▶ **WHAT IS BEING ASKED**: Report only the number of lines that contain the string "Copies" in the records below.

INPUT DATA: Begin

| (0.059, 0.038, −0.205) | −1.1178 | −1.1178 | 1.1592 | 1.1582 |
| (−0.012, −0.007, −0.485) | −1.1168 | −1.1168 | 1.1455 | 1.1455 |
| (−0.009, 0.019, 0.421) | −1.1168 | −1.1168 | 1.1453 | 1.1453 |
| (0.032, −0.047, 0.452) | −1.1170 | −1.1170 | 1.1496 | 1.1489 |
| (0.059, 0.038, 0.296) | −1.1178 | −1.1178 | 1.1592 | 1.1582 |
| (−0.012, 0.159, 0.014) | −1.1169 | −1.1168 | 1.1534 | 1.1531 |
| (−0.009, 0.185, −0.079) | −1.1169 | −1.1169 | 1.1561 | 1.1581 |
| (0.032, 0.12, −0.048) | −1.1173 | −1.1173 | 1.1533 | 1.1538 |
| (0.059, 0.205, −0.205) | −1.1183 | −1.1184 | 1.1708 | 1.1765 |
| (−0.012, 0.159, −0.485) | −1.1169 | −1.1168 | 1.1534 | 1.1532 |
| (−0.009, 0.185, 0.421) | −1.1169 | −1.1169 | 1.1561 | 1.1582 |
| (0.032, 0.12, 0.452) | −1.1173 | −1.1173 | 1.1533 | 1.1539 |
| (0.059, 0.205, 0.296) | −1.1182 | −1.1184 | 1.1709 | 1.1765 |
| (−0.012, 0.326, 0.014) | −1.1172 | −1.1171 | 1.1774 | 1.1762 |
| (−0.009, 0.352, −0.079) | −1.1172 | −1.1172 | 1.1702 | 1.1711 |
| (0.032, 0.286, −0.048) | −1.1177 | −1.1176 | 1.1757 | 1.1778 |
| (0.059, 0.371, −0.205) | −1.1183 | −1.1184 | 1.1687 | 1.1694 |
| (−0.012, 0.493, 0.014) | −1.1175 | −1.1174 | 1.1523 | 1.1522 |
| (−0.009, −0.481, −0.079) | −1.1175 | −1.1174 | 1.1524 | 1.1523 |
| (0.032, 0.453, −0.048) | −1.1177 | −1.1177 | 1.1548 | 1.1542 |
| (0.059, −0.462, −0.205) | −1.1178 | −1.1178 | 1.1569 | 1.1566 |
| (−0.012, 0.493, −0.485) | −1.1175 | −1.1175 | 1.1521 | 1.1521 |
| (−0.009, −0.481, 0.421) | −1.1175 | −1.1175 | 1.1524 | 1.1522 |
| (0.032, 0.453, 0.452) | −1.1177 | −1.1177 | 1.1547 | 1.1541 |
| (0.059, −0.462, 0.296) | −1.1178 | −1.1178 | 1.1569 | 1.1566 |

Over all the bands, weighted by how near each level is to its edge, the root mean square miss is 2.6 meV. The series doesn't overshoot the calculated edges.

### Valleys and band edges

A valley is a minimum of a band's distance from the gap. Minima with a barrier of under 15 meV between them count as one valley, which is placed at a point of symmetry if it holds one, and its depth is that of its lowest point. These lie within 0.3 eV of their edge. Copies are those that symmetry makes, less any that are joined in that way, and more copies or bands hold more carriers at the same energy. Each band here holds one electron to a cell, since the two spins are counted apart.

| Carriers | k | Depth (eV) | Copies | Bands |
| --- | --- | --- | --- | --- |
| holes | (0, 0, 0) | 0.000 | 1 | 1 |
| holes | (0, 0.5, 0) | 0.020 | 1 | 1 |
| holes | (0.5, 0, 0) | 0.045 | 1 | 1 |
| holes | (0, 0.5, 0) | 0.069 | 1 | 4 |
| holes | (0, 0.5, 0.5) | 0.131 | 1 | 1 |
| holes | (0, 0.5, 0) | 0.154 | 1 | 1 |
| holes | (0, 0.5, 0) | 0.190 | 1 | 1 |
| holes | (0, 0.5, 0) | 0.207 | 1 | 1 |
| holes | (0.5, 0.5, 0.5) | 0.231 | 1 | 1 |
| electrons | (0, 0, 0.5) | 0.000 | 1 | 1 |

INPUT DATA: End

▶ **ANSWER TO THIS EXERCISE**: 2